YOUR OBJECTIVE - When you reach the line containing "0.52 pm/V |" in the entries below, start writing out each line exactly, and stop after the line containing "-1.79 pm/V |".

[Entries taken from a collection]
^^^^^^^^

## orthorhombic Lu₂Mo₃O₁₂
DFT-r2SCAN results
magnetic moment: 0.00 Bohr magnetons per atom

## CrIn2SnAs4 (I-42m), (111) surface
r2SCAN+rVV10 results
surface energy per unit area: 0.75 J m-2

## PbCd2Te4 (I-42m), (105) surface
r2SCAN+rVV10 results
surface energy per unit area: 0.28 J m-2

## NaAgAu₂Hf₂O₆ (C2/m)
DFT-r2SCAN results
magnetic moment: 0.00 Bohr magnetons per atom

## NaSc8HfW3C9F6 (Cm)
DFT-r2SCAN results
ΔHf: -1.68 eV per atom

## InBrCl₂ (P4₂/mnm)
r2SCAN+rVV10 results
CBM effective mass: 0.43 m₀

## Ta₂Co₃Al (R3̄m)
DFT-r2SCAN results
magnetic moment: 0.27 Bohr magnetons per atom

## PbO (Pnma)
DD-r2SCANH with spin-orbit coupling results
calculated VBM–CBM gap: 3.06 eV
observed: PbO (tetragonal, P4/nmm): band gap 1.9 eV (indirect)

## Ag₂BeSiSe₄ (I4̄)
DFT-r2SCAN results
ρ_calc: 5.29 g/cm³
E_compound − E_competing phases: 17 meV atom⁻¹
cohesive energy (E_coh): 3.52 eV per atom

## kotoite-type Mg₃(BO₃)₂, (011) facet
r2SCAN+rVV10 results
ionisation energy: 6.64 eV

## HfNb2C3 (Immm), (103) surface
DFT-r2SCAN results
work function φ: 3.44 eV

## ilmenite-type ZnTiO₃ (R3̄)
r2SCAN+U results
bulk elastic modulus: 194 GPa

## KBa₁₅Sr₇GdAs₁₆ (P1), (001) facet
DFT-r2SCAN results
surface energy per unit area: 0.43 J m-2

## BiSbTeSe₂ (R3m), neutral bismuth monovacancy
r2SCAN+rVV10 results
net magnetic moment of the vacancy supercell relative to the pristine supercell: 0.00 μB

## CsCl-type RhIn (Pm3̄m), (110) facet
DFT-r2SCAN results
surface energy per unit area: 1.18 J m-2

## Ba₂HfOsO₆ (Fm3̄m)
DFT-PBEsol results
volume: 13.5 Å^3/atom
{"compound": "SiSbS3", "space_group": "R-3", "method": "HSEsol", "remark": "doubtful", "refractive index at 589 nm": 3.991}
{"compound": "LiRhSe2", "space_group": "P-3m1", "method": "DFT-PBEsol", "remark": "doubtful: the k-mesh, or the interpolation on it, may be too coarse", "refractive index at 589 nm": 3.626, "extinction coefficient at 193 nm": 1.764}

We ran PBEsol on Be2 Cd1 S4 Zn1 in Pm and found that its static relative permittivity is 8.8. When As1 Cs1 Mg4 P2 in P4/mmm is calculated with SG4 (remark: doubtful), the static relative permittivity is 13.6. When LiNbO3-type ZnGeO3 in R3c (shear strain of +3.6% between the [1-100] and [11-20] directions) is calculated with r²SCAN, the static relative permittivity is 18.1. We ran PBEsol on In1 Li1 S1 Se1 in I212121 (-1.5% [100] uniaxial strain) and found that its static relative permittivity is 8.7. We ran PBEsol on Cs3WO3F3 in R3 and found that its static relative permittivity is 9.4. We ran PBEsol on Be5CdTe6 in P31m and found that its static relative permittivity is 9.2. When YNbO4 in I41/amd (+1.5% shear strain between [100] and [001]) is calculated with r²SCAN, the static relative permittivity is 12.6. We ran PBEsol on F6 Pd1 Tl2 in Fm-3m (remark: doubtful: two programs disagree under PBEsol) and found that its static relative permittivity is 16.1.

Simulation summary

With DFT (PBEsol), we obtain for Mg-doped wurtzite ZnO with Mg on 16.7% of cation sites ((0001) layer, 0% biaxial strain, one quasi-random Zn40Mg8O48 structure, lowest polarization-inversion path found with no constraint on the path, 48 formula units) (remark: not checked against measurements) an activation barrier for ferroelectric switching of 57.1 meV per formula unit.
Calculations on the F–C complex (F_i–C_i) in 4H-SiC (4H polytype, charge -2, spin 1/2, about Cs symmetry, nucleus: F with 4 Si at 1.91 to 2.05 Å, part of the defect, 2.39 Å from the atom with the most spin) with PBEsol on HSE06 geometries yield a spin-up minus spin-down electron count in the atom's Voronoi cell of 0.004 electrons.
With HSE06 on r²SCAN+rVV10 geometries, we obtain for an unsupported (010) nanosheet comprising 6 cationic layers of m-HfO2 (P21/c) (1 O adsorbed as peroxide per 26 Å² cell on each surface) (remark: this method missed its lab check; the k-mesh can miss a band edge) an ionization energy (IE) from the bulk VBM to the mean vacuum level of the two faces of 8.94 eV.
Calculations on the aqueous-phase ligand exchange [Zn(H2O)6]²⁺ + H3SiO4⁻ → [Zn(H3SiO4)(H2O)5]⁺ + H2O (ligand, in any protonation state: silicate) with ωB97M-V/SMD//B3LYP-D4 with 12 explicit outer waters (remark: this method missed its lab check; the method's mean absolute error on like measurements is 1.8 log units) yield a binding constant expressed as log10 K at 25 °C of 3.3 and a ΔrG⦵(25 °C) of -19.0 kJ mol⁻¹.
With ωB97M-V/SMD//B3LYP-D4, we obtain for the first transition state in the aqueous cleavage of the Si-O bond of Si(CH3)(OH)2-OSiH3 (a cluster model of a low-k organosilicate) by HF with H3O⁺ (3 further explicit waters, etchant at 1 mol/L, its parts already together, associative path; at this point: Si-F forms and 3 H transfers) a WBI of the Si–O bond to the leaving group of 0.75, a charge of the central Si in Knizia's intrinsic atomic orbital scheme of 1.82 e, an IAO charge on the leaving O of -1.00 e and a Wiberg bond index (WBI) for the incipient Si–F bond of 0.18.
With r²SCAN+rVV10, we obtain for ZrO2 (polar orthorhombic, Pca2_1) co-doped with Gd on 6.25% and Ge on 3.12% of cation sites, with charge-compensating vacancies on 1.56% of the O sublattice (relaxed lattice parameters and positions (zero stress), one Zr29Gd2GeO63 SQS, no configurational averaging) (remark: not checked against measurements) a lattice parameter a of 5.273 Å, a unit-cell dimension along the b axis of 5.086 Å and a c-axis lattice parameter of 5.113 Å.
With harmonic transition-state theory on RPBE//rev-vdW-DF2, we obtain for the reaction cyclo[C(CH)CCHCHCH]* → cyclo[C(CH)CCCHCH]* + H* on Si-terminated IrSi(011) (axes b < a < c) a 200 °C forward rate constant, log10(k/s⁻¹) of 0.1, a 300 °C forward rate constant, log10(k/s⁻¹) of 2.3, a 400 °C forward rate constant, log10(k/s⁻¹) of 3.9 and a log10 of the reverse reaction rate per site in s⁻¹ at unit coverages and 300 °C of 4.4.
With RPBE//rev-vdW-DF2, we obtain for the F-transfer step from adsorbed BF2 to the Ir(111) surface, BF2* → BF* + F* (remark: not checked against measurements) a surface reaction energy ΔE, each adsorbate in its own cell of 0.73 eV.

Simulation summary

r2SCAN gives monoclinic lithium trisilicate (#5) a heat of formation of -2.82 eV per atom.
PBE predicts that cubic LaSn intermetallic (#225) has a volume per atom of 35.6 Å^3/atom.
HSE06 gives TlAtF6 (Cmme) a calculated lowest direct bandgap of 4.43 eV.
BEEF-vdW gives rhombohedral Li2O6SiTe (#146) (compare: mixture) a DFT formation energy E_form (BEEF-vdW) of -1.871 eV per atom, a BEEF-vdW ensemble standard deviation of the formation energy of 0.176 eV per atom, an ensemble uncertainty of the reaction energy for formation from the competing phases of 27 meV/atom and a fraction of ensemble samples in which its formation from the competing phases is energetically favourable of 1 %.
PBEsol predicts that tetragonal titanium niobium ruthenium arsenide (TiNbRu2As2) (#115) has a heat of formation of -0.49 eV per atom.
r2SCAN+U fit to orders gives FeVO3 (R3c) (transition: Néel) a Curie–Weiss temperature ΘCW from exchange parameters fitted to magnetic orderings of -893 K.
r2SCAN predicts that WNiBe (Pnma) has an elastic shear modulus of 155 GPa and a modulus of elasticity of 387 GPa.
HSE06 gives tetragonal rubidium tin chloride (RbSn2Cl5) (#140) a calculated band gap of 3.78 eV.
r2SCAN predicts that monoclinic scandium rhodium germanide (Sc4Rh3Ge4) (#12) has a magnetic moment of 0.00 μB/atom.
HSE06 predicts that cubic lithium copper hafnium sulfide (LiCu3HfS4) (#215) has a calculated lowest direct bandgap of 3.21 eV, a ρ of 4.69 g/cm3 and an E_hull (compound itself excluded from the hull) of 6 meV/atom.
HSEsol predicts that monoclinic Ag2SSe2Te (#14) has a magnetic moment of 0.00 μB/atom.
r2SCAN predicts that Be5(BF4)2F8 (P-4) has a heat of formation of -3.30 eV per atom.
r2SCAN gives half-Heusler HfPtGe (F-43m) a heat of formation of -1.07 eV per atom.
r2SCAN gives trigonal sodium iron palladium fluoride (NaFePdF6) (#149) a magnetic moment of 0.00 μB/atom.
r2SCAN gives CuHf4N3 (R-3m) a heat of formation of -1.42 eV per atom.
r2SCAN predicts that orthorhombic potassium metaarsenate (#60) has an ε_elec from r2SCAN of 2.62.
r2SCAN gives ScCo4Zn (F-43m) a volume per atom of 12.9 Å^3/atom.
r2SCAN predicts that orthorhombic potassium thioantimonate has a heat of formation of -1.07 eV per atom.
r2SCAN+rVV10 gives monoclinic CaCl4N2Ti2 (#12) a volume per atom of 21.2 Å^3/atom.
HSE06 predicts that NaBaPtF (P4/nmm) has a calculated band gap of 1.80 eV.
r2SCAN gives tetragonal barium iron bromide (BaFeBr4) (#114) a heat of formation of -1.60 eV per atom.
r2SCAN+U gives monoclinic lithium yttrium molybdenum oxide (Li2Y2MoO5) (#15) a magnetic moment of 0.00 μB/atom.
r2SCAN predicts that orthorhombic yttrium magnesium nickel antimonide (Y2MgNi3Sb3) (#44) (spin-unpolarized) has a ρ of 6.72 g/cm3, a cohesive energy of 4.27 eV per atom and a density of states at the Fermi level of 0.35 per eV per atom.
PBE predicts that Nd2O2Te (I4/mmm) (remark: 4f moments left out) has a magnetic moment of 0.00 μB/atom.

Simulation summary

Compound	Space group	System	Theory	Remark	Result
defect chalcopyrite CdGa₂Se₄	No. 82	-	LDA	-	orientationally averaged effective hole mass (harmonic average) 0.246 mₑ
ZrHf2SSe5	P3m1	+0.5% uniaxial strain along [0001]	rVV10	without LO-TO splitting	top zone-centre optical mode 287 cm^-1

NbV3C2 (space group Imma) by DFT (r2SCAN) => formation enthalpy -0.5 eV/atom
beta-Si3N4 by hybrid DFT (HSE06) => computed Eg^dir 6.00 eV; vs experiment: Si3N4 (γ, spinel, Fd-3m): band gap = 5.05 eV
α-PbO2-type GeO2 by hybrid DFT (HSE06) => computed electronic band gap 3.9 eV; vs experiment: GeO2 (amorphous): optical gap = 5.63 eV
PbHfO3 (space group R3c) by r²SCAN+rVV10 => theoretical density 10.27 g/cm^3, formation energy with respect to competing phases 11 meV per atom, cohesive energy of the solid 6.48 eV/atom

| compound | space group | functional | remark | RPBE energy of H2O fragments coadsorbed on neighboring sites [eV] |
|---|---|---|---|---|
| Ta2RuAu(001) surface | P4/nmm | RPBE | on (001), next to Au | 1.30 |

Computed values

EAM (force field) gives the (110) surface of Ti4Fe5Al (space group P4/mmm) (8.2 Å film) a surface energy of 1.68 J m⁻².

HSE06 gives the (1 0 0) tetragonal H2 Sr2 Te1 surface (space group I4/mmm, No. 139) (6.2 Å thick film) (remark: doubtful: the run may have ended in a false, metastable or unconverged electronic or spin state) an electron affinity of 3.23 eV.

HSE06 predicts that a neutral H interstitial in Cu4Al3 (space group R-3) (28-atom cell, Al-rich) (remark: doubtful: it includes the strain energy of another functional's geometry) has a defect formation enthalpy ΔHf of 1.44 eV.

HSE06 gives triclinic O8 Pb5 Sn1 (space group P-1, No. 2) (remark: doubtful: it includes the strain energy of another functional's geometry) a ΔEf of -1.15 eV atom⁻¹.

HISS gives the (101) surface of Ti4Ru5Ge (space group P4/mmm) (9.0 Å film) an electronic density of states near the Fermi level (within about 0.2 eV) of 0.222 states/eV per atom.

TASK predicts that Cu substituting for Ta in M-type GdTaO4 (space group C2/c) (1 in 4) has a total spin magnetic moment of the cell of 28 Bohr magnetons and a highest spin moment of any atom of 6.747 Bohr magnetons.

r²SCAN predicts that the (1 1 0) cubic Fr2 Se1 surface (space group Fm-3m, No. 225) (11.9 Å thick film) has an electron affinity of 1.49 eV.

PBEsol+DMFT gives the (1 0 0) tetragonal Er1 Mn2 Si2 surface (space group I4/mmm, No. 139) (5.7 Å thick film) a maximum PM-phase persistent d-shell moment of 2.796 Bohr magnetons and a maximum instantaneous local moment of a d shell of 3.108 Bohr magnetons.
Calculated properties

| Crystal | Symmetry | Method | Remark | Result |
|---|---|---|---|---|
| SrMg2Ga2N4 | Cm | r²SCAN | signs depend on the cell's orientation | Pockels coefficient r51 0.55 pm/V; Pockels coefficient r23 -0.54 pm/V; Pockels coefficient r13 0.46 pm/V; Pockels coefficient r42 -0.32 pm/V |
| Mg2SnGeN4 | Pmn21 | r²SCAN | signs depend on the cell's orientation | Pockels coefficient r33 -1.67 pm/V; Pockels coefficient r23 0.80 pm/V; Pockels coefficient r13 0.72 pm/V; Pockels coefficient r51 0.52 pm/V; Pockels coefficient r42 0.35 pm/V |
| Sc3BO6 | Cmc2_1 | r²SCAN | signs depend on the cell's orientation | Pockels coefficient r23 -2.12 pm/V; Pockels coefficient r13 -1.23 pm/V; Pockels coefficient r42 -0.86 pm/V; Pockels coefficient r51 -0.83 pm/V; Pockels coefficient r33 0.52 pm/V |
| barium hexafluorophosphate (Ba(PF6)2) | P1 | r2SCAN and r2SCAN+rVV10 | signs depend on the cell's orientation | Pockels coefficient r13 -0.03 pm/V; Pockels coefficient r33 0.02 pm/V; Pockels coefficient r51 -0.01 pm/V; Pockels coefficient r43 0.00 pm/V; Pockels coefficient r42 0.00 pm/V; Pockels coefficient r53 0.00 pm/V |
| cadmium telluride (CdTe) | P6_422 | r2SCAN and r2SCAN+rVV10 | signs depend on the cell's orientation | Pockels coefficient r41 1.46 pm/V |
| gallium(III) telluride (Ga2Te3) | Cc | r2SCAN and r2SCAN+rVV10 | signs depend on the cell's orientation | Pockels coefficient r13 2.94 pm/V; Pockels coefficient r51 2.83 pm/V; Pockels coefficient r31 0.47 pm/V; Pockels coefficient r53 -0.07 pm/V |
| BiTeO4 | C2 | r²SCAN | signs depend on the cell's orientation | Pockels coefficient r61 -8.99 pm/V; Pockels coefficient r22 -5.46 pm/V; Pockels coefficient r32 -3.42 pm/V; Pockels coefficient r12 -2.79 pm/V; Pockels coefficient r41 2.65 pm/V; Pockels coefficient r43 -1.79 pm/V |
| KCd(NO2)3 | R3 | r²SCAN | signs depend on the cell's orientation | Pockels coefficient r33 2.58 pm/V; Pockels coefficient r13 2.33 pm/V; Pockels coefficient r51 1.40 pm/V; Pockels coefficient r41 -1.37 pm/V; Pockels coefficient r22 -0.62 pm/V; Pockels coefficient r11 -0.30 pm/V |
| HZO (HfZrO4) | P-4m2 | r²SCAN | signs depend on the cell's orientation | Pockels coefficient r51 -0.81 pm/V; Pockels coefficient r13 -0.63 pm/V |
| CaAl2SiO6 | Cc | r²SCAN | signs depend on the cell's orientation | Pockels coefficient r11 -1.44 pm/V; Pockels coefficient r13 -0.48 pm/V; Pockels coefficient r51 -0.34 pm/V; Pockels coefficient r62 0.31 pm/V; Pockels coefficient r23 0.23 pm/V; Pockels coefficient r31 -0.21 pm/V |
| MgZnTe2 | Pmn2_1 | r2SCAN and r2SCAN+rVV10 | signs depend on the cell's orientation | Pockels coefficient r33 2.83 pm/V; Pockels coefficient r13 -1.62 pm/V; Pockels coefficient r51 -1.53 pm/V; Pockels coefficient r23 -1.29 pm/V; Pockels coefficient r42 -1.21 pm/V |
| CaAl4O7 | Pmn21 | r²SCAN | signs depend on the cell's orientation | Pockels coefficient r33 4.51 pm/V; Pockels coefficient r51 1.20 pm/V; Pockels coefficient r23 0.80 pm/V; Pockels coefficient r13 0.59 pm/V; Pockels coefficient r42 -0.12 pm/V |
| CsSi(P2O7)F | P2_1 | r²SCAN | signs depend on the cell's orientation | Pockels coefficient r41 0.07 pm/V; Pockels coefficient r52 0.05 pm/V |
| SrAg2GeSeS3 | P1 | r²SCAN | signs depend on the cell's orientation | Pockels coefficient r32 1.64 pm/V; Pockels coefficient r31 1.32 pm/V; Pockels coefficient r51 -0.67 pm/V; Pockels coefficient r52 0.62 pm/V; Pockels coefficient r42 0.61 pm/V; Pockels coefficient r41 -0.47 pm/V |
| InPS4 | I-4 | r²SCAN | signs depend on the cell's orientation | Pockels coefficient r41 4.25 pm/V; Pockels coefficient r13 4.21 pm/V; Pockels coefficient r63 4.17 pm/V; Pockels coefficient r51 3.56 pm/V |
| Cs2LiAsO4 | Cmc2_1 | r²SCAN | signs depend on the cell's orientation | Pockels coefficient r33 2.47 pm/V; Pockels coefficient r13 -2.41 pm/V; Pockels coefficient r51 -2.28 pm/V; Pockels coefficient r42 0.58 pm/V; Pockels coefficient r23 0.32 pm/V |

^^^^^^^^

WRITTEN ANSWER -
| Sc3BO6 | Cmc2_1 | r²SCAN | signs depend on the cell's orientation | Pockels coefficient r23 -2.12 pm/V; Pockels coefficient r13 -1.23 pm/V; Pockels coefficient r42 -0.86 pm/V; Pockels coefficient r51 -0.83 pm/V; Pockels coefficient r33 0.52 pm/V |
| barium hexafluorophosphate (Ba(PF6)2) | P1 | r2SCAN and r2SCAN+rVV10 | signs depend on the cell's orientation | Pockels coefficient r13 -0.03 pm/V; Pockels coefficient r33 0.02 pm/V; Pockels coefficient r51 -0.01 pm/V; Pockels coefficient r43 0.00 pm/V; Pockels coefficient r42 0.00 pm/V; Pockels coefficient r53 0.00 pm/V |
| cadmium telluride (CdTe) | P6_422 | r2SCAN and r2SCAN+rVV10 | signs depend on the cell's orientation | Pockels coefficient r41 1.46 pm/V |
| gallium(III) telluride (Ga2Te3) | Cc | r2SCAN and r2SCAN+rVV10 | signs depend on the cell's orientation | Pockels coefficient r13 2.94 pm/V; Pockels coefficient r51 2.83 pm/V; Pockels coefficient r31 0.47 pm/V; Pockels coefficient r53 -0.07 pm/V |
| BiTeO4 | C2 | r²SCAN | signs depend on the cell's orientation | Pockels coefficient r61 -8.99 pm/V; Pockels coefficient r22 -5.46 pm/V; Pockels coefficient r32 -3.42 pm/V; Pockels coefficient r12 -2.79 pm/V; Pockels coefficient r41 2.65 pm/V; Pockels coefficient r43 -1.79 pm/V |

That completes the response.